## WHAT IS BEING ASKED
Two lines in the data below mark the range: the one with "Remark | Result |" and the one with "¹⁷O 5.71 MHz |". Return both, along with every line between them, exactly.

___ EXTRACTED INFORMATION ___

First-principles data

| Crystal | System | Functional | Remark | Result |
|---|---|---|---|---|
| amorphous InGaZnO4 | O atom (bonded to 1 In and 2 Ga; 3.17 Å from the defect) at interstitial H (charge +1; as a hydroxyl; nearest metals In at 2.6 Å, In at 2.7 Å, Ga at 3.0 Å, Ga at 3.0 Å and Zn at 3.4 Å) | LAK on r2SCAN geometries | such values missed their lab check; a learned potential made the glass | C_Q (e²qQ/h) of ¹⁷O 5.71 MHz |
| amorphous In-Ga oxide (In:Ga = 3:1) | O atom (bonded to 3 In and 1 Ga; 3.33 Å from the defect) at an O vacancy holding one H (charge +1; as H on metal; the missing O was bonded to 3 In and 1 Ga; nearest metals In at 2.0 Å, In at 2.2 Å, In at 2.3 Å, Ga at 2.9 Å and In at 3.7 Å) | HSE06 on r2SCAN geometries | such values missed their lab check; a learned potential made the glass; the sign means little, as η is near 1 | C_Q (e²qQ/h) of ¹⁷O 1.73 MHz |
| SiCl2/Rh(111) adsorption system | - | RPBE//rev-vdW-DF2 | the same calculation in rev-vdW-DF2 missed its lab check on binding energies | Gibbs adsorption energy within the harmonic approximation at 200 °C and 10 Pa -1.22 eV; Gibbs adsorption energy within the harmonic approximation at 300 °C and 10 Pa -0.96 eV; Gibbs adsorption energy within the harmonic approximation at 400 °C and 10 Pa -0.71 eV |
| (10-10) surface of AlN with one NH2 group bonded to each outermost aluminum and one hydrogen atom to each outermost nitrogen | band of the rock of CH3 bonded to C (mixed with the rock of CH3 bonded to N; the highest in wavenumber of 3 such; 3 modes per cell) at the reacting site after the step N-H* + Hf(NEtMe)4 → N-Hf(NEtMe)3* + HNEtMe, simulation cell of 0.9 nm² | DFT-PBEsol | not checked against measurements; the product may have lower forms; rough, from few k-points | absolute IR intensity A per cell (E ∥ surface, both directions summed) 84 km/mol |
Q: What does PBEsol give for a trigonal Hg3S2Te(11-20) slab [P3m1, no. 156] (6.6 Å film)?
A: The CBM depth below vacuum is 4.49 eV.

ordered W$_{1.5}$Mo$_{1.5}$Ni (#99) | DFT-r2SCAN | energy of formation: 0.19 eV per atom
CuAgSc$_2$S$_3$Te (#8) | MS2 (remark: doubtful: it includes the strain energy of another functional's geometry) | energy of formation: -1.00 eV per atom
Zr$_4$Cr$_3$C$_2$N$_5$ (#160) | rMS-RPBEl (remark: doubtful: it includes the strain energy of another functional's geometry) | energy of formation: -0.88 eV per atom
Mn2AlB2 MAB phase (Cmmm) | DFT-r2SCAN (remark: doubtful: it includes the strain energy of another functional's geometry) | energy of formation: -0.34 eV per atom
C7H4BrNS (P21, #4) | MS1 (remark: doubtful: it includes the strain energy of another functional's geometry) | energy of formation: 0.03 eV per atom
AgAlP$_2$SeS$_5$ (#1) | rev-vdW-DF2 | energy of formation: -0.50 eV per atom
Ta$_4$GaB (#124) | PET-OMAD-S (machine-learned potential) | energy of formation: -0.46 eV per atom
FePd (Pm-3m) | vdW-DF-cx (remark: not the ground state) | energy of formation: 0.11 eV per atom
Ni$_5$CuIn$_4$ (#123) | DFT-PBEsol | energy of formation: -0.10 eV per atom
Sn$_2$Pb$_3$Se$_3$Te$_2$ (#166) | r2SCAN+rVV10 (remark: doubtful: it includes the strain energy of another functional's geometry) | energy of formation: -0.50 eV per atom
LaVS$_4$ (#88) | DFT-r2SCAN | energy of formation: -1.46 eV per atom
CaFeRhP2 (C2) | DFT-r2SCAN | energy of formation: -0.90 eV per atom
Ag$_2$HgGeSe$_2$Te$_2$ (#1), P1 order with 50% unlike pairs | DFT-r2SCAN (remark: doubtful: it includes the strain energy of another functional's geometry) | energy of formation: -0.11 eV per atom
Rh2Al3 (P-3m1) | LAK | energy of formation: -0.84 eV per atom
Ti$_3$Cr$_2$ (#139) | RPA@r2SCAN | energy of formation: 0.11 eV per atom
SrCa$_2$MoN$_4$ (#31) | vdW-DF-cx | energy of formation: -1.14 eV per atom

{"formula": "EuPdGa2", "sg": "Cmcm", "xc": "DFT-r2SCAN", "formation energy [eV per atom]": -0.71}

___

## TASK OUTPUT
| Crystal | System | Functional | Remark | Result |
|---|---|---|---|---|
| amorphous InGaZnO4 | O atom (bonded to 1 In and 2 Ga; 3.17 Å from the defect) at interstitial H (charge +1; as a hydroxyl; nearest metals In at 2.6 Å, In at 2.7 Å, Ga at 3.0 Å, Ga at 3.0 Å and Zn at 3.4 Å) | LAK on r2SCAN geometries | such values missed their lab check; a learned potential made the glass | C_Q (e²qQ/h) of ¹⁷O 5.71 MHz |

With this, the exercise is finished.